Goal of the exercise » Needed from the data below: every line from the one with "HSE06 run on Sc2IrNi3" up to and including the one with "PET-OMat-S (machine-learned potential)", repeated exactly and with nothing else.

++++++

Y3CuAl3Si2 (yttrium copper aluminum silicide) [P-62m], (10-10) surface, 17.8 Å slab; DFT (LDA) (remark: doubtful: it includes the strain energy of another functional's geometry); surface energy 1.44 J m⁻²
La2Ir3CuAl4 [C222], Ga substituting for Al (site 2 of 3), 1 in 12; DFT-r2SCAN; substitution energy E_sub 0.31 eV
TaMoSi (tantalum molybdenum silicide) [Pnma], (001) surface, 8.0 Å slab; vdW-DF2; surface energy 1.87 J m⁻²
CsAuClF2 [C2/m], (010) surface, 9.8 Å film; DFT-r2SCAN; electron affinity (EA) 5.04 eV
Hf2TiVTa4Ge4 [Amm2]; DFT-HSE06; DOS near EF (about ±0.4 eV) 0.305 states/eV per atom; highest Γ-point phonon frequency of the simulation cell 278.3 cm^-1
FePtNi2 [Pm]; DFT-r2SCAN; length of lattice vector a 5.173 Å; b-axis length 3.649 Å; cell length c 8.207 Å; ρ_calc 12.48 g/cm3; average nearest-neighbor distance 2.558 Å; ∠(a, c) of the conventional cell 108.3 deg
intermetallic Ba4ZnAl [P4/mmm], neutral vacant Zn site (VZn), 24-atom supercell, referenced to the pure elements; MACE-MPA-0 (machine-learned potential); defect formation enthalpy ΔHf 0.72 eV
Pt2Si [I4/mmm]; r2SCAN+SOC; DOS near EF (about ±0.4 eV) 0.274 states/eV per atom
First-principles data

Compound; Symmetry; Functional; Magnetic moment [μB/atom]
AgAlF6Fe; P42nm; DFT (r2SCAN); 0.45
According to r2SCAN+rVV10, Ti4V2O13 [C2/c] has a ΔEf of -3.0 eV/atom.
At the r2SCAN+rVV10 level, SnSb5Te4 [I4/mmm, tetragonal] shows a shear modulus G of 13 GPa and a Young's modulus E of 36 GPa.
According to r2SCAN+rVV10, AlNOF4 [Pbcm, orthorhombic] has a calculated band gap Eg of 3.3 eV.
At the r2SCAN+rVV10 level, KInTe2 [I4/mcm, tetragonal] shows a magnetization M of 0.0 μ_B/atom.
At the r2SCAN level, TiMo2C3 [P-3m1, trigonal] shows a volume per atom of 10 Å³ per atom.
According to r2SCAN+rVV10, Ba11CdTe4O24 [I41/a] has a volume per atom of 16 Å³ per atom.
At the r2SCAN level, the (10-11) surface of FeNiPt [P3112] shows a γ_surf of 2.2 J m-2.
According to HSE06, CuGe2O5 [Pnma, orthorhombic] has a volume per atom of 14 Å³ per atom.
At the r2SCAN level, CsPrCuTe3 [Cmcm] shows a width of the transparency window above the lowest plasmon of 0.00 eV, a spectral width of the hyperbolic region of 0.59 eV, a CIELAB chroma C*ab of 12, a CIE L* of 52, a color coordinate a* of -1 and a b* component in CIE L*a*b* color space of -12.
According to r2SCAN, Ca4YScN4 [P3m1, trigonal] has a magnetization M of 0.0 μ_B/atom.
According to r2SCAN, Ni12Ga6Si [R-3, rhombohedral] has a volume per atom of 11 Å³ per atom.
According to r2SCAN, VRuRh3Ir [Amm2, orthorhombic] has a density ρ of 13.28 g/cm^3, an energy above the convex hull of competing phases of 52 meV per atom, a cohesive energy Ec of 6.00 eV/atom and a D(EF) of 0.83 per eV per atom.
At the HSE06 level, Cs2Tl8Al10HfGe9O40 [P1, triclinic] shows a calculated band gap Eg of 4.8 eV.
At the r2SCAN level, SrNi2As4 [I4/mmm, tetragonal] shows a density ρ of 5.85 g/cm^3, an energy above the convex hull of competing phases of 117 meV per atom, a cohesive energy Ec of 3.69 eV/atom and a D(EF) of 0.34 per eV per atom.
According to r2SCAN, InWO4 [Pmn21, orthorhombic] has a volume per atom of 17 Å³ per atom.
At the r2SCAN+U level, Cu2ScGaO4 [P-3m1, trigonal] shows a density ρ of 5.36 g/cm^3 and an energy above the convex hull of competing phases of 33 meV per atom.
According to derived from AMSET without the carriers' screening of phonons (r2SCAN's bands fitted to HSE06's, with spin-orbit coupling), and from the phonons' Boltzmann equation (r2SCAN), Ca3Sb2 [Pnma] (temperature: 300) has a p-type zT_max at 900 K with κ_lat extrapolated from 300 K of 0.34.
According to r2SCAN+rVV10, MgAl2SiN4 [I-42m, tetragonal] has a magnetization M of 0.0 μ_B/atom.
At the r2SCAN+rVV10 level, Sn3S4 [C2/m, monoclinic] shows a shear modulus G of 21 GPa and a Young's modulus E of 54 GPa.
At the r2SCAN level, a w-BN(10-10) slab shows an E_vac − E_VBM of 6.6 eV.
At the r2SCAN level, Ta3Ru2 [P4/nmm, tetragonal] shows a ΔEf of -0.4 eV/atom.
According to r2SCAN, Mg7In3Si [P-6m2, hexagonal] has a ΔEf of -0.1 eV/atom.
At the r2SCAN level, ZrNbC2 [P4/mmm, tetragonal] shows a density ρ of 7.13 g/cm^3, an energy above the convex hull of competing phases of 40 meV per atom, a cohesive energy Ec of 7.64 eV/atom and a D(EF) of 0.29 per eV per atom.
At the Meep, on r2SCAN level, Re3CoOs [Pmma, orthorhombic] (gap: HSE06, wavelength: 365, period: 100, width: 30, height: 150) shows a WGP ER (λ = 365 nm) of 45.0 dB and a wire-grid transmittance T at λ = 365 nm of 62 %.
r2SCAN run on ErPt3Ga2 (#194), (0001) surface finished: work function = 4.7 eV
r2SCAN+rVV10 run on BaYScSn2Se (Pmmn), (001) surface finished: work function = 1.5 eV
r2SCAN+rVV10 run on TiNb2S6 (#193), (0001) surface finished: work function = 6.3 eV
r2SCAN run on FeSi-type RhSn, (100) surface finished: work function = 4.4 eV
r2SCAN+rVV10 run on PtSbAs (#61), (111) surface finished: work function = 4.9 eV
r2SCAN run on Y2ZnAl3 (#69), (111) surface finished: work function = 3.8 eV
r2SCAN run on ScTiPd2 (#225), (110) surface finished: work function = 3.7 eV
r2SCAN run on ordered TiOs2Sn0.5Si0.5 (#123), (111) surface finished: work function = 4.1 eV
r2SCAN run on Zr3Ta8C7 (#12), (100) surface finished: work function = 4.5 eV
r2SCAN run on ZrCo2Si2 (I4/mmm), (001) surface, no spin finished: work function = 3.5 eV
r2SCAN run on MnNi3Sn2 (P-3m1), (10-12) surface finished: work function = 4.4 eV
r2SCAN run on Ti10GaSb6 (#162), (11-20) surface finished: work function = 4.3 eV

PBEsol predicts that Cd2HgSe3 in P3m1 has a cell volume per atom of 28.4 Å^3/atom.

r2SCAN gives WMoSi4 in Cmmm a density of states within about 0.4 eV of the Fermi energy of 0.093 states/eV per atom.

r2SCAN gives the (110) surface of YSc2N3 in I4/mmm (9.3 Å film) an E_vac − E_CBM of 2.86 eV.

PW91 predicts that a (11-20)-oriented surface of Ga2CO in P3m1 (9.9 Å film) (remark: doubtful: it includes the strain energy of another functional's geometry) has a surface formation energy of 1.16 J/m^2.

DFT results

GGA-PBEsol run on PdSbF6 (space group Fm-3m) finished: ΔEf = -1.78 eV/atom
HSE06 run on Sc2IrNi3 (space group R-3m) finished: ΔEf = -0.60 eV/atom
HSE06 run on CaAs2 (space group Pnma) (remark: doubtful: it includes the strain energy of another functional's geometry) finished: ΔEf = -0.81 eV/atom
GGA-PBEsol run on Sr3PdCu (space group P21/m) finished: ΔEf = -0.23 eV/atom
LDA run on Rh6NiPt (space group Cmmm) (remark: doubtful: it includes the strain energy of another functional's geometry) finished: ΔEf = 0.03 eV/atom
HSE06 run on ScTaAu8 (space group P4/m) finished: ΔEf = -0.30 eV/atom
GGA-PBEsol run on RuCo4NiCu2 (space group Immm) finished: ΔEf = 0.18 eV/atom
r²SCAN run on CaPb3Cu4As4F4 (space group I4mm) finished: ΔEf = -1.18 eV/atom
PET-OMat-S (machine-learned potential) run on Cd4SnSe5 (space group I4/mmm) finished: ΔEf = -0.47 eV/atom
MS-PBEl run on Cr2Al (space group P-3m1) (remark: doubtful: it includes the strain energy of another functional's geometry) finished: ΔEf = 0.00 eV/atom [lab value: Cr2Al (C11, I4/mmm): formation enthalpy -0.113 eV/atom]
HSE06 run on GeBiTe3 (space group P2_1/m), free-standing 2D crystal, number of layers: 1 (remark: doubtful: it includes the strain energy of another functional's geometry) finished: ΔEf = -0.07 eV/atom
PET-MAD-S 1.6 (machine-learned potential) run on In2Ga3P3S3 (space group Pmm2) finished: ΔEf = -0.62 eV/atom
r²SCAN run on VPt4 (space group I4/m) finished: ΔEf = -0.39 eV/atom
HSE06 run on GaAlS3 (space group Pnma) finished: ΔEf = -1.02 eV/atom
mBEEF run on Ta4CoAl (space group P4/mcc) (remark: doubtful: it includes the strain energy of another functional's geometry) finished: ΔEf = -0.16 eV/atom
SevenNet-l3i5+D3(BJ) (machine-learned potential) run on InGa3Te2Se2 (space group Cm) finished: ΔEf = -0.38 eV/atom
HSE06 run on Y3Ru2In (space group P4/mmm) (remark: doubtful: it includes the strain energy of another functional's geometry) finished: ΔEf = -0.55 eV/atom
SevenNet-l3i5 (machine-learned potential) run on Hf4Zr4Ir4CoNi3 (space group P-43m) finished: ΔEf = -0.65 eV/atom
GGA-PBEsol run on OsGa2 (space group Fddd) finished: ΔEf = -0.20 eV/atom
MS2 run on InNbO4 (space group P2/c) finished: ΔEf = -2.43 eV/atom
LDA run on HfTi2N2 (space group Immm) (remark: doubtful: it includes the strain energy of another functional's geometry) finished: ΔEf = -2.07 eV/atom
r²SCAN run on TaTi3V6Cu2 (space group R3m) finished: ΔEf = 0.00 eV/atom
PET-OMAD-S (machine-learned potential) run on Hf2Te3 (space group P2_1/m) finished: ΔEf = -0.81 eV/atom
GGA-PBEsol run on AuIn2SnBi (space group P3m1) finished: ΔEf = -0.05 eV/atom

++++++

Written reply »
HSE06 run on Sc2IrNi3 (space group R-3m) finished: ΔEf = -0.60 eV/atom
HSE06 run on CaAs2 (space group Pnma) (remark: doubtful: it includes the strain energy of another functional's geometry) finished: ΔEf = -0.81 eV/atom
GGA-PBEsol run on Sr3PdCu (space group P21/m) finished: ΔEf = -0.23 eV/atom
LDA run on Rh6NiPt (space group Cmmm) (remark: doubtful: it includes the strain energy of another functional's geometry) finished: ΔEf = 0.03 eV/atom
HSE06 run on ScTaAu8 (space group P4/m) finished: ΔEf = -0.30 eV/atom
GGA-PBEsol run on RuCo4NiCu2 (space group Immm) finished: ΔEf = 0.18 eV/atom
r²SCAN run on CaPb3Cu4As4F4 (space group I4mm) finished: ΔEf = -1.18 eV/atom
PET-OMat-S (machine-learned potential) run on Cd4SnSe5 (space group I4/mmm) finished: ΔEf = -0.47 eV/atom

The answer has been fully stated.